§ **What the task requires**
If a line in the entries includes "energy", show that line.

§ **Data section**
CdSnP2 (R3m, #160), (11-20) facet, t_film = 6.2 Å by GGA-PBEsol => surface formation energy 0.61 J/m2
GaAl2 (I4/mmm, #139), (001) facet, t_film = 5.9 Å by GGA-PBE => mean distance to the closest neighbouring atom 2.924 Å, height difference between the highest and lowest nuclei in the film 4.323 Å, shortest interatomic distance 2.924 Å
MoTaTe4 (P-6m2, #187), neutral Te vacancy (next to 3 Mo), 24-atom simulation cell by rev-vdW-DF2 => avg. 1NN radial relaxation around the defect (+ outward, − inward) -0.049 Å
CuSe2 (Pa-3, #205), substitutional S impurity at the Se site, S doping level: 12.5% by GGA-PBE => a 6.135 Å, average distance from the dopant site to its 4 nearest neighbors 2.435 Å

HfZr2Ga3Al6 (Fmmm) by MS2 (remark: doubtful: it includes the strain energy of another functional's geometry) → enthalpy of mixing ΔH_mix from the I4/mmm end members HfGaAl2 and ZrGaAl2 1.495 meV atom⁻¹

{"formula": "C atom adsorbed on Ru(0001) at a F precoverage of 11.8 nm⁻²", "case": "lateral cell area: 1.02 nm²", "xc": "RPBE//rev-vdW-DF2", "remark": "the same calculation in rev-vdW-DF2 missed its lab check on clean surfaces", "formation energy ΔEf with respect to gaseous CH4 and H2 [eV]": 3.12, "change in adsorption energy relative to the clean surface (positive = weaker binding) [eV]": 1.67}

§ **Output for this exercise**
CdSnP2 (R3m, #160), (11-20) facet, t_film = 6.2 Å by GGA-PBEsol => surface formation energy 0.61 J/m2
HfZr2Ga3Al6 (Fmmm) by MS2 (remark: doubtful: it includes the strain energy of another functional's geometry) → enthalpy of mixing ΔH_mix from the I4/mmm end members HfGaAl2 and ZrGaAl2 1.495 meV atom⁻¹
{"formula": "C atom adsorbed on Ru(0001) at a F precoverage of 11.8 nm⁻²", "case": "lateral cell area: 1.02 nm²", "xc": "RPBE//rev-vdW-DF2", "remark": "the same calculation in rev-vdW-DF2 missed its lab check on clean surfaces", "formation energy ΔEf with respect to gaseous CH4 and H2 [eV]": 3.12, "change in adsorption energy relative to the clean surface (positive = weaker binding) [eV]": 1.67}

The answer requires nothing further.